Task to complete
In the entries that follow, the line with "We ran HSE06-D3//r²SCAN+rVV10" opens the range and the line with "We ran r2SCAN on a" closes it; repeat that range exactly, both lines included.

(Source records)
◇ ◇ ◇

We ran r²SCAN on HSE06 geometries on Sb on N's site in wurtzite GaN [P63mc] (charge +1, spin 1/2, about C1 symmetry, nucleus: Ga with 3 N at 1.93 Å and 1 Sb at 2.40 Å, 2.4 Å from the atom with the most spin) and found that its ⁶⁹Ga nuclear quadrupole coupling eQV_zz/h is 17.6 MHz and its ∫(ρ↑ − ρ↓) dV over the atom's Voronoi cell is -0.003 electrons.
We ran CCSD(T)//ωB97X-D3(BJ) on the gas-phase dissociation Zn(allyl)Cl → Zn(allyl) + Cl (remark: not checked against measurements) and found that its bond cleavage energy at 0 K is 4.62 eV.
When the aqueous species Sb(C6H4O2)(OH)2⁻ (seesaw, singlet, ligand bound by 2 phenolic O; ligand, in any protonation state: catecholate) is calculated with B3LYP-D4/C-PCM with no outer waters, the shortest bond length from Sb to the ligand's phenolic O is 2.083 Å, the longest bond length from Sb to the ligand's phenolic O is 2.255 Å, the minimum antimony–oxygen bond length to an OH ligand is 2.043 Å and the longest Sb–O(hydroxide) bond length is 2.095 Å.
We ran transition-state theory on HSE06-D3(BJ)//r²SCAN+rVV10 on the reaction O-H* + MoCp2H2 → O-MoH(C5H5)2* + H2 (MoCp2H2 = bis(cyclopentadienyl)dihydridomolybdenum) on monoclinic ZrO2(-111), hydroxylated (4.5 bridging OH per nm²) (1.33 nm² slab cell, gas phase at 10 Pa) (remark: r2SCAN+rVV10 missed its lab check on sticking probabilities; includes a rearrangement of the surface; with estimated vibrations) and found that its lg(k/s⁻¹) for the reaction starting from the adsorbed state, 250 °C is -7.6.
We ran r²SCAN+rVV10 on anatase-phase TiO2 in which 1 Y and 1 P replace Ti atoms in a cell of 8 formula units (most stable configuration found, cell and ions fully relaxed, Cm symmetry) (remark: not checked against measurements; the anatase cell is partly reconstructed) and found that its effective number of nearest neighbors around Y is 6.7, its largest Y displacement magnitude u_max from ideal positions is 0.83 Å, its mean P–X distance (X = bonded atom) is 1.616 Å, its shortest P bond length is 1.550 Å, its effective number of nearest neighbors around P is 4.6 and its largest P displacement magnitude u_max from ideal positions is 0.86 Å.
We ran ωB97M-V//r²SCAN+rVV10 on the etch step (*O)2SiF2 + HF(g) + H2O(g) → (*O)SiF3 + *OH + H2O(g) (HF breaking the Si-O back bond, with H2O as the proton's relay) on α-quartz SiO2(0001) with 9.7 geminal silanols per nm² (1.44 nm² cell) (remark: not checked against measurements) and found that its coadsorption energy of the two molecules before reaction (negative = bound) is -1.20 eV, its energy of reaction between the separated reactants and the separated products is -0.02 eV, its minimum ΔE_rxn over the sites sampled (separated reactants → separated products) is -0.37 eV and its energy of reaction from the isolated reactants to the adsorbed products, without desorption is -0.58 eV.
When an In atom (bonded to 6 O at 2.10 to 2.34 Å) in amorphous In-Ga-Zn oxide (In:Ga:Zn = 3:1:1) (defect-free, quenched sample 4) is calculated with r2SCAN (remark: such values missed their lab check, which had only other elements; a learned potential made the glass), the quadrupole coupling constant C_Q of ¹¹⁵In is -197 MHz and the quadrupolar asymmetry parameter η_Q is 0.60.
We ran RPBE on a pseudomorphic Nb overlayer on Pd(111) (remark: the same calculation in r2SCAN+rVV10 missed its lab check on wetting; the slab's magnetism may be an artefact) and found that its layer 3 addition energy per atom, relative to the equilibrium bulk metal is 0.21 eV.
When butanethiol adsorbed on amorphous WO3 with an OH density of 4.1 nm⁻², as a model of native W oxide (1.46 nm² of surface per supercell) is calculated with transition-state theory on r²SCAN+rVV10 (remark: not checked against measurements; one patch of a glass that a learned potential made), the activation energy for molecular desorption from the Arrhenius equation at 250 °C is 0.78 eV, the log10 of the pre-exponential factor for molecular desorption in s⁻¹ at 250 °C is 17.2, the lg(k_des/s⁻¹), molecular desorption, T = 150 °C is 8.0, the lg(k_des/s⁻¹), molecular desorption, T = 250 °C is 9.8, the lg(k_des/s⁻¹), molecular desorption, T = 350 °C is 10.9 and the lg(k_des/s⁻¹), molecular desorption, T = 450 °C is 11.8.
We ran LAK + Boltzmann transport on thin melt-quenched SiO2 film on hcp Ru(0001) (38×10¹⁸ atoms/m² layer, arithmetic mean of 2 samples, lateral supercell area 101 Å²) (remark: the same calculation in r2SCAN missed its lab check; a learned potential made the layer) and found that its surface diffuseness 1 − p (0 = fully specular) is 0.496 and its surface-scattering contribution to the resistivity–thickness product per surface, thick-film limit is 3.56 μΩ cm nm.
We ran RPBE on rescaled r²SCAN geometries on a freestanding 1.18 nm thick membrane with (111) surface orientation, made of Al3Sc [Pm-3m, cubic] (slab of 5 atomic layers, ordered H adlayer (3.5 atoms/nm²) on the top surface, 300 K, transport along [10-1]) (remark: not checked against measurements) and found that its ballistic conductance per unit width at E − E_F = -0.2 eV is 5.32 G₀/nm, its ballistic conductance per unit width at E − E_F = -0.1 eV is 4.87 G₀/nm, its ballistic conductance per unit width at E − E_F = +0.1 eV is 5.56 G₀/nm and its ballistic conductance per unit width at E − E_F = +0.2 eV is 5.51 G₀/nm.
When an O dangling bond (back-bonded to two Hf atoms) with added H near the amorphous HfO2/monolayer WSe2 interface (at a depth of 1.2 Å in amorphous HfO2 from interface 2) is calculated with r²SCAN+rVV10 (remark: one site in one model; a lower structure may be missing; not checked against measurements), the passivation reaction energy (negative if exothermic) exchanging atoms with H2 molecules (Fermi level at mid-gap of monolayer WSe2) is -1.21 eV.
When a Ga-on-Sn substitution (GaSn) in rutile O2Sn [P42/mnm, tetragonal] (charge 0, spin 1/2, about C2v symmetry, nucleus: Ga with 6 O at 1.90 to 2.20 Å, part of the defect, 2.2 Å from the atom with the most spin) is calculated with HSE06, the ⁶⁹Ga nuclear quadrupole coupling eQV_zz/h is -10.3 MHz, the electric field gradient asymmetry parameter is 0.05, the ∫(ρ↑ − ρ↓) dV over the atom's Voronoi cell is -0.006 electrons, the s-orbital spin population in the atom's PAW sphere is -0.002 electrons, the atomic p spin population ρ_p (PAW sphere) is -0.004 electrons and the d contribution to the site's PAW-sphere spin magnetisation is -0.002 electrons.
We ran HSE06-D3//r²SCAN+rVV10 on adsorbed HF on a-Si2N2O with coverages of 1.7 nm⁻² NH2, 3.4 nm⁻² OH and 3.4 nm⁻² NH (adsorbed as the whole molecule, 0.85 per square nanometre) (remark: not checked against measurements; one small patch, and a learned potential made the glass; the surface is metastable, as it has a lower form) and found that its adsorption energy, negative when adsorption is favourable is -0.84 eV.
We ran r2SCAN on a Zn atom (bonded to 4 O; 2.58 Å from the defect) at interstitial H (charge +1; as a hydroxyl; nearest metals Ga at 2.4 Å, Zn at 2.6 Å, In at 2.7 Å, Ga at 2.8 Å and In at 2.9 Å) in amorphous In-Ga-Zn-O (In:Ga:Zn = 2:2:1) (remark: such values missed their lab check; a learned potential made the glass) and found that its zinc-67 quadrupolar coupling C_Q is -35.2 MHz and its quadrupolar asymmetry parameter η_Q is 0.05.
We ran ωB97X-D3(BJ) on gaseous MnO(OH)2⁺ (triplet, cation of: dihydroxooxomanganese) (remark: a ground state's spin is unsure) and found that its Hirshfeld partial charge on manganese is 0.86 e, its Hirshfeld charge q of the O atom bonded only to the central Mn is -0.02 e, its Hirshfeld group charge of each hydroxido ligand is 0.08 e, its unpaired spin population on manganese from Hirshfeld analysis is 2.11, its Hirshfeld spin population of the monatomic O ligand on the central Mn is -0.39 and its Hirshfeld spin population on each OH ligand is 0.14.
We ran LDA on ZrO2:(Si,Ce) in the polar Pca2₁ phase, on 6.25% and 6.25% of cation sites respectively (unstressed, disorder represented by a single Zr28Si2Ce2O64 quasirandom cell) (remark: not checked against measurements) and found that its lattice parameter a is 5.221 Å, its unit-cell edge b is 5.021 Å and its c is 5.032 Å.
We ran RPBE//r²SCAN+rVV10 on the reaction Zn(OCH3)* + F* + Si(CH3)3(OCH3)(g) → Zn(OCH3)2* + SiF(CH3)3(g) at a top Zn atom (originally bonded to 5 F) on ZnF2(110) (periodic surface cell, 1.65 nm² in area) (remark: not checked against measurements) and found that its ΔE_uptake of the ligand is -0.13 eV.
We ran unimolecular rate theory on r²SCAN-D4//PBE0-D3(BJ) on gaseous NH2CH2CH2NH2 (10 Pa mixed with 100 Pa of N2) (remark: the same calculation in ωB97M-V missed its lab check on main-group rates) and found that its log10 of the upper limit to the total single-step unimolecular decomposition rate in s⁻¹ at 100 °C is -19.7, its log10 of the upper limit to the total single-step unimolecular decomposition rate in s⁻¹ at 200 °C is -11.5, its log10 of the upper limit to the total single-step unimolecular decomposition rate in s⁻¹ at 300 °C is -6.4, its log10 of the upper limit to the total single-step unimolecular decomposition rate in s⁻¹ at 400 °C is -2.9 and its conservative (lower-bound) decomposition temperature, total one-step unimolecular rate of 0.01 s⁻¹ is 435 °C.
When a substitutional Pt atom (PtAu) in Au [Fm-3m, cubic] is calculated with LAK + defect scattering theory (remark: spin-orbit coupling would change it), the dρ_0/dc (c → 0) is 0.634 μΩ cm per at.%.
When the polar dissociation of an isolated OCH2CF3 molecule by electron impact to isomerized CF3CH2⁺ and O⁻ (parent molecule: 2,2,2-trifluoroethoxyl radical) is calculated with ωB97M-V//ωB97X-D3(BJ) (remark: not checked against measurements), the 0 K thermochemical limit for the reaction is 11.35 eV.
When the reaction CH3N(CH3)CHCH2* → CH3N(CH3)CCH2* + H* on Al/Ni-terminated NiAl(110) is calculated with r²SCAN+rVV10//rev-vdW-DF2 (remark: the same calculation in rev-vdW-DF2 missed its lab check), the forward activation barrier from the adsorbed reactant is 1.01 eV and the TS energy vs. gas-phase reactant is -0.16 eV.
We ran r2SCAN on the Σ5 (790)/(11 -3 0)[001] asymmetric tilt grain boundary in bcc W and found that its shortest W–W interatomic distance is 2.53 Å.
We ran LAK on Li2Pt [P6/mmm, hexagonal] (crystal structure from r2SCAN) (remark: the lattice has imaginary phonons at 295 K in one or more functionals) and found that its ρλ along the a axis at constant λ is 28.2 ×10⁻¹⁶ Ω m², its ρ₀λ product along c (constant mean free path approximation) is 6.60 ×10⁻¹⁶ Ω m² and its resistivity × mean free path (constant MFP, based on direction-averaged conductivity) is 13.5 ×10⁻¹⁶ Ω m².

◇ ◇ ◇

Expected output
We ran HSE06-D3//r²SCAN+rVV10 on adsorbed HF on a-Si2N2O with coverages of 1.7 nm⁻² NH2, 3.4 nm⁻² OH and 3.4 nm⁻² NH (adsorbed as the whole molecule, 0.85 per square nanometre) (remark: not checked against measurements; one small patch, and a learned potential made the glass; the surface is metastable, as it has a lower form) and found that its adsorption energy, negative when adsorption is favourable is -0.84 eV.
We ran r2SCAN on a Zn atom (bonded to 4 O; 2.58 Å from the defect) at interstitial H (charge +1; as a hydroxyl; nearest metals Ga at 2.4 Å, Zn at 2.6 Å, In at 2.7 Å, Ga at 2.8 Å and In at 2.9 Å) in amorphous In-Ga-Zn-O (In:Ga:Zn = 2:2:1) (remark: such values missed their lab check; a learned potential made the glass) and found that its zinc-67 quadrupolar coupling C_Q is -35.2 MHz and its quadrupolar asymmetry parameter η_Q is 0.05.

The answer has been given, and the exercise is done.